## WORK ITEM
Reproduce the data in its entirety, exactly as supplied.

## DATA FOR PROCESSING
# Predictions of a model fitted to DFT for real and hypothetical materials (not first-principles results)

When the NiSi2(111)/1L-PtSe2 junction is calculated with ML-r2SCAN+rVV10 with HSE06 band edges (remark: this method failed a lab check), the n-type SBH is 0.81 eV. When monolayer Bi2Te3 on ZrN(100) is calculated with ML-r2SCAN+rVV10 with HSE06 band edges (remark: this method failed a lab check), the n-type SBH is -0.89 eV. When monolayer Sb2Te3 on ZrSiTe is calculated with ML-r2SCAN+rVV10 with HSE06 band edges (remark: this method failed a lab check), the n-type SBH is 0.39 eV. We ran ML-r2SCAN+rVV10 with HSE06 band edges on the Ti2CCl2/1L-WSSe (S side down) junction (remark: this method failed a lab check) and found that its n-type SBH is 0.72 eV. We ran ML-r2SCAN+rVV10 with HSE06 band edges on the CoSi2(111)/1L-MoTe2 junction (remark: this method failed a lab check) and found that its n-type SBH is 1.08 eV. When monolayer antimonene on Sn(101) is calculated with ML-r2SCAN+rVV10 with HSE06 band edges (remark: this method failed a lab check), the n-type SBH is 0.74 eV. We ran ML-r2SCAN+rVV10 with HSE06 band edges on the MoSi2(110)/1L-HfS2 junction (remark: this method failed a lab check) and found that its n-type SBH is 0.27 eV. When monolayer MoS2 on NiSi2(110) is calculated with ML-r2SCAN+rVV10 with HSE06 band edges (remark: this method failed a lab check), the n-type SBH is 0.73 eV.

# Learned estimates of DFT results for possibly hypothetical materials (not simulated directly)

The (112) surface of ReV₂Ti (Immm) was studied in ML-r2SCAN+rVV10, where its work function φ equals 4.74 eV.

Nb₃K₂SbO₁₁ (P1) was studied in ML-r2SCAN meta-GGA (remark: without LO-TO splitting), where its ω_max(Γ) equals 917 cm-1.

CuCoMnGe₂ (P3m1) was studied in ML-r2SCAN meta-GGA, where its bulk modulus B equals 117 GPa.

CoCaP₂O₇ (P1̄) was studied in ML-r2SCAN+U and HSE06, where its ε_inf equals 2.84.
ML-DFT-r2SCAN gives the CdZnTe2(110)–platinum digermanide interface an areal energy density of the interface of 0.76 J/m^2.
ML-r²SCAN+rVV10 with HSE06 band edges gives Ba2ZrO4(001) (I4/mmm) covered by boron nitride (110) (F-43m) a barrier height for holes going from BN to Ba2ZrO4 of -0.20 eV.
ML-r²SCAN+D3 gives a-Ga5Sb17Se25Te53 (remark: a learned potential made the glass) an energy of formation of -0.05 eV per atom.
ML-DFT-r2SCAN predicts that Sr4AgO8 [F-43m] has an estimated band gap of 0.00 eV.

## RESPONSE BELOW
# Predictions of a model fitted to DFT for real and hypothetical materials (not first-principles results)

When the NiSi2(111)/1L-PtSe2 junction is calculated with ML-r2SCAN+rVV10 with HSE06 band edges (remark: this method failed a lab check), the n-type SBH is 0.81 eV. When monolayer Bi2Te3 on ZrN(100) is calculated with ML-r2SCAN+rVV10 with HSE06 band edges (remark: this method failed a lab check), the n-type SBH is -0.89 eV. When monolayer Sb2Te3 on ZrSiTe is calculated with ML-r2SCAN+rVV10 with HSE06 band edges (remark: this method failed a lab check), the n-type SBH is 0.39 eV. We ran ML-r2SCAN+rVV10 with HSE06 band edges on the Ti2CCl2/1L-WSSe (S side down) junction (remark: this method failed a lab check) and found that its n-type SBH is 0.72 eV. We ran ML-r2SCAN+rVV10 with HSE06 band edges on the CoSi2(111)/1L-MoTe2 junction (remark: this method failed a lab check) and found that its n-type SBH is 1.08 eV. When monolayer antimonene on Sn(101) is calculated with ML-r2SCAN+rVV10 with HSE06 band edges (remark: this method failed a lab check), the n-type SBH is 0.74 eV. We ran ML-r2SCAN+rVV10 with HSE06 band edges on the MoSi2(110)/1L-HfS2 junction (remark: this method failed a lab check) and found that its n-type SBH is 0.27 eV. When monolayer MoS2 on NiSi2(110) is calculated with ML-r2SCAN+rVV10 with HSE06 band edges (remark: this method failed a lab check), the n-type SBH is 0.73 eV.

# Learned estimates of DFT results for possibly hypothetical materials (not simulated directly)

The (112) surface of ReV₂Ti (Immm) was studied in ML-r2SCAN+rVV10, where its work function φ equals 4.74 eV.

Nb₃K₂SbO₁₁ (P1) was studied in ML-r2SCAN meta-GGA (remark: without LO-TO splitting), where its ω_max(Γ) equals 917 cm-1.

CuCoMnGe₂ (P3m1) was studied in ML-r2SCAN meta-GGA, where its bulk modulus B equals 117 GPa.

CoCaP₂O₇ (P1̄) was studied in ML-r2SCAN+U and HSE06, where its ε_inf equals 2.84.
ML-DFT-r2SCAN gives the CdZnTe2(110)–platinum digermanide interface an areal energy density of the interface of 0.76 J/m^2.
ML-r²SCAN+rVV10 with HSE06 band edges gives Ba2ZrO4(001) (I4/mmm) covered by boron nitride (110) (F-43m) a barrier height for holes going from BN to Ba2ZrO4 of -0.20 eV.
ML-r²SCAN+D3 gives a-Ga5Sb17Se25Te53 (remark: a learned potential made the glass) an energy of formation of -0.05 eV per atom.
ML-DFT-r2SCAN predicts that Sr4AgO8 [F-43m] has an estimated band gap of 0.00 eV.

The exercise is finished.